§ Prompt:
Each line from the start of the records through the line containing "According to r2SCAN+rVV10 with HSE06 band edges, the Sr3P4(100)" is to be transcribed exactly, and no other line is to be included.

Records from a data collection
= = = =

At the r2SCAN+rVV10 with HSE06 band edges level, the CuGaTe2(110) (I-42d)/BaMgF4(010) (Cmc2_1) heterointerface shows a valence offset (film less substrate) of 5.90 eV and a conduction offset (film less substrate) of -2.36 eV.

At the r2SCAN+rVV10 with HSE06 band edges level, the La2O2Se(01-11) (P-3m1)/BaSnO3(110) (Pm-3m) heterointerface, lattice match 2 shows a valence offset (film less substrate) of 2.42 eV and a conduction offset (film less substrate) of 3.10 eV.

At the r2SCAN+rVV10 with HSE06 band edges level, the CeO2(111) (Fm-3m)/Bi2Te3(0001) (R-3m) heterointerface shows a valence offset (film less substrate) of -1.90 eV and a conduction offset (film less substrate) of 1.32 eV.

At the r2SCAN+rVV10 with HSE06 band edges level, the MgGeAs2(001) (I-42d)/BiOF(001) (P4/nmm) heterointerface shows a valence offset (film less substrate) of 3.08 eV and a conduction offset (film less substrate) of 0.385 eV.

According to r2SCAN+rVV10 with HSE06 band edges, Aea2 Si2CN4(100) on F-43m ScNiSb(110) has a valence offset (film less substrate) of -2.72 eV and a conduction offset (film less substrate) of 2.68 eV.

According to r2SCAN+rVV10 with HSE06 band edges, the Sr3P4(100) (Fdd2)/Ag2SeO4(011) (Fddd) heterointerface has a valence offset (film less substrate) of 1.54 eV and a conduction offset (film less substrate) of 1.00 eV.

According to r2SCAN+rVV10 with HSE06 band edges, the Li2Se(110) (Fm-3m)/Ge(110) (Fd-3m) heterointerface, lattice match 2 has a valence offset (film less substrate) of -2.42 eV and a conduction offset (film less substrate) of 0.583 eV.

According to r2SCAN+rVV10 with HSE06 band edges, the CuBr(111)A (F-43m)/Al2O3(0001) (R-3c) heterointerface has a valence offset (film less substrate) of 2.25 eV and a conduction offset (film less substrate) of -3.76 eV.

According to r2SCAN+rVV10 with HSE06 band edges, the Cu2GeSe3(010) (Cc)/SrNb2O6(010) (P2_1/c) heterointerface, lattice match 2 has a valence offset (film less substrate) of 2.76 eV and a conduction offset (film less substrate) of -1.27 eV.

According to r2SCAN+rVV10 with HSE06 band edges, the KTbS2(10-14) (R-3m)/SrTiO3(110) (Pm-3m) heterointerface (remark: 4f levels left out) has a valence offset (film less substrate) of 1.96 eV and a conduction offset (film less substrate) of 1.77 eV.

At the r2SCAN+rVV10 with HSE06 band edges level, the CuAlSe2(110) (I-42d)/ZnGeAs2(110) (I-42d) heterointerface shows a valence offset (film less substrate) of -0.828 eV and a conduction offset (film less substrate) of 0.460 eV.

At the r2SCAN+rVV10 with HSE06 band edges level, the Ba3P14(011) (P2_1/c)/Ca2GeO4(100) (Pnma) heterointerface shows a valence offset (film less substrate) of 1.06 eV and a conduction offset (film less substrate) of -1.96 eV.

= = = =

§ Answer to this exercise:
At the r2SCAN+rVV10 with HSE06 band edges level, the CuGaTe2(110) (I-42d)/BaMgF4(010) (Cmc2_1) heterointerface shows a valence offset (film less substrate) of 5.90 eV and a conduction offset (film less substrate) of -2.36 eV.

At the r2SCAN+rVV10 with HSE06 band edges level, the La2O2Se(01-11) (P-3m1)/BaSnO3(110) (Pm-3m) heterointerface, lattice match 2 shows a valence offset (film less substrate) of 2.42 eV and a conduction offset (film less substrate) of 3.10 eV.

At the r2SCAN+rVV10 with HSE06 band edges level, the CeO2(111) (Fm-3m)/Bi2Te3(0001) (R-3m) heterointerface shows a valence offset (film less substrate) of -1.90 eV and a conduction offset (film less substrate) of 1.32 eV.

At the r2SCAN+rVV10 with HSE06 band edges level, the MgGeAs2(001) (I-42d)/BiOF(001) (P4/nmm) heterointerface shows a valence offset (film less substrate) of 3.08 eV and a conduction offset (film less substrate) of 0.385 eV.

According to r2SCAN+rVV10 with HSE06 band edges, Aea2 Si2CN4(100) on F-43m ScNiSb(110) has a valence offset (film less substrate) of -2.72 eV and a conduction offset (film less substrate) of 2.68 eV.

According to r2SCAN+rVV10 with HSE06 band edges, the Sr3P4(100) (Fdd2)/Ag2SeO4(011) (Fddd) heterointerface has a valence offset (film less substrate) of 1.54 eV and a conduction offset (film less substrate) of 1.00 eV.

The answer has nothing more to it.